▶ [Exercise prompt]
Give the lines below again exactly, starting with the line that holds "Ag5 La1 (F4̄3m, cubic)" and going on through the line that holds "NbAl5 (P6322) /".
-------- Study material
Computed values

compound; symmetry; system; functional; remark; defect formation enthalpy ΔH_f [eV]
monoclinic ordered Hf₀.₅Ti₁.₅CSi; Pm; point defect V_Ti⁰ (site 3 of 3), 32-atom supercell, referenced to the pure elements; TM; doubtful: it includes the strain energy of another functional's geometry; 4.78
trigonal WMo₂VTe₈; P3m1; point defect Teᵢ⁰, 36-atom supercell, referenced to the pure elements; r2SCAN+rVV10; doubtful: the cells may differ in a second way, such as a distortion that only some of them made, so their differences needn't come from the stated change; 1.84
rhombohedral In₄GaAl₂As₇; R3m; point defect As_In⁰ (site 2 of 4), 42-atom supercell, referenced to the pure elements; PBEsol; -; 1.54
TaNb7As3P5; C2; neutral As vacancy (next to 4 Nb and 2 Ta), 32-atom cell, from the pure elements; SOGGA; doubtful: it includes the strain energy of another functional's geometry; 4.36
Sn3Ge2Si7; Cm; neutral Si vacancy (site 3 of 7), 36-atom cell, from the pure elements; AM05; doubtful: it includes the strain energy of another functional's geometry; 0.16
trigonal InGa₅Sb₆; P3m1; point defect V_Ga⁰ (site 5 of 5), 36-atom supercell, referenced to the pure elements; r2SCAN+D4; doubtful; 2.26
tetragonal CaNiSi₃; I4mm; point defect V_Ca⁰, 25-atom supercell, referenced to the pure elements; PBEsol; -; 3.22
orthorhombic TiSi; Cmmm; point defect V_Ti⁰, titanium-rich, 32 atoms/cell; r2SCAN+rVV10; -; 1.57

Formula & Symmetry & Theory & Remark & Site-resolved spin magnetic moment of Er [μ_B] & measured \\
\hline
Er & P63/mmc & vdW-DF3-opt2 & 4f moments left out & 0.00 & ordered moment 9 μB (hcp, for Er, neutron diffraction) \\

Al1 Rh2 Zn1 (P4/mmm, tetragonal) / r²SCAN / room-temperature resistivity 3.4 μΩ-cm
AlB2-type ZrB2 (P6/mmm) / r²SCAN / room-temperature resistivity 5.2 μΩ-cm; vs experiment: resistivity = 9.2 μΩ cm (298 K)
Cu3 Ru5 (P6̄m2, hexagonal), at the lattice parameters of Ru₅Pt₃ / GGA-PBEsol / room-temperature resistivity 16.5 μΩ-cm
La1 Ni1 Ru1 (Imma, orthorhombic) / GGA-PBEsol / room-temperature resistivity 34.2 μΩ-cm
Ir1 Ti2 V2 (I4/mmm, tetragonal) / GGA-PBEsol / room-temperature resistivity 32.3 μΩ-cm
Ba1 In1 Pd1 Sn1 (R3m, rhombohedral) / GGA-PBEsol / room-temperature resistivity 36.0 μΩ-cm
Ga3 Hf1 Zn3 (R3̄m, rhombohedral), at the lattice parameters of VZn₃Ga₃ / GGA-PBEsol / room-temperature resistivity 15.0 μΩ-cm
Ta3 W2 (I4/mmm, tetragonal) / GGA-PBEsol / room-temperature resistivity 8.7 μΩ-cm; vs experiment: Ta0.6W0.4 (alloy, Im-3m): resistivity = 31 μΩ cm (polycrystal, powder metallurgy, read from smoothed curve)
In1 Rh1 Zn2 (I4̄m2, tetragonal) / r²SCAN / room-temperature resistivity 25.0 μΩ-cm
Cu1 Ga2 La1 Zn1 (I4̄m2, tetragonal) / r²SCAN / room-temperature resistivity 16.1 μΩ-cm
Pt2 Si2 Zn1 (C2/m, monoclinic) / GGA-PBEsol / room-temperature resistivity 23.3 μΩ-cm
Au1 In2 Nb1 (P4/mmm, tetragonal), at the lattice parameters of NbCuIn₂ / GGA-PBEsol / room-temperature resistivity 10.0 μΩ-cm
orthorhombic NiSi (Pnma, orthorhombic) / r²SCAN / room-temperature resistivity 9.1 μΩ-cm; vs experiment: resistivity = 20.2 μΩ cm (293 K)
Ag1 Al2 Cu1 (Pmm2, orthorhombic), at the lattice parameters of AgCuZn₂ / GGA-PBEsol / room-temperature resistivity 8.3 μΩ-cm
C15 Laves phase TaV₂ / r²SCAN (remark: doubtful) / room-temperature resistivity 110.8 μΩ-cm
Ag3 Pt1 (Pm3̄m, cubic) / r²SCAN / room-temperature resistivity 2.6 μΩ-cm
Ti2HfC (P63/mmc), on the lattice of Ti2AlC / r²SCAN / room-temperature resistivity 33.4 μΩ-cm
Ir1 La1 P1 (I4₁md, tetragonal) / GGA-PBEsol / room-temperature resistivity 122.7 μΩ-cm
Ga1 Hf1 Ni4 (Cmmm, orthorhombic) / r²SCAN / room-temperature resistivity 15.1 μΩ-cm
Hf1 Ir1 Mg1 Zn1 (F4̄3m, cubic), at the lattice parameters of MgTiIrZn / r²SCAN / room-temperature resistivity 24.6 μΩ-cm
Mo1 P2 V1 (Imm2, orthorhombic) / r²SCAN / room-temperature resistivity 23.5 μΩ-cm
In1 Ir2 Zr1 (Pmmm, orthorhombic) / GGA-PBEsol / room-temperature resistivity 11.2 μΩ-cm
Au1 Ca2 Mg3 (R3̄m, rhombohedral) / r²SCAN / room-temperature resistivity 14.2 μΩ-cm
Cu1 La2 Sr1 (P4mm, tetragonal), at the lattice parameters of SrLa₂Ag / GGA-PBEsol / room-temperature resistivity 90.9 μΩ-cm
Ge1 Sc2 (P4/nmm, tetragonal) / GGA-PBEsol / room-temperature resistivity 61.5 μΩ-cm
In2 N1 Zr2 (R3̄m, rhombohedral) / GGA-PBEsol / room-temperature resistivity 28.6 μΩ-cm
Al2 Sr1 Y1 (Fm3̄m, cubic) / GGA-PBEsol / room-temperature resistivity 36.5 μΩ-cm
Ag5 La1 (F4̄3m, cubic) / GGA-PBEsol / room-temperature resistivity 36.4 μΩ-cm
Cu1 Pt2 (C2/c, monoclinic), at the lattice parameters of Al₂Cu / r²SCAN / room-temperature resistivity 25.9 μΩ-cm
NbAl5 (P6322) / GGA-PBEsol / room-temperature resistivity 71.8 μΩ-cm
RhGa (Pm-3m), on the lattice of CoGa / GGA-PBEsol / room-temperature resistivity 5.7 μΩ-cm
Ru2 Si2 Sr1 Y1 (P4mm, tetragonal), at the lattice parameters of LaYRu₂Si₂ / r²SCAN / room-temperature resistivity 75.0 μΩ-cm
----------------
▶ [Response below]
Ag5 La1 (F4̄3m, cubic) / GGA-PBEsol / room-temperature resistivity 36.4 μΩ-cm
Cu1 Pt2 (C2/c, monoclinic), at the lattice parameters of Al₂Cu / r²SCAN / room-temperature resistivity 25.9 μΩ-cm
NbAl5 (P6322) / GGA-PBEsol / room-temperature resistivity 71.8 μΩ-cm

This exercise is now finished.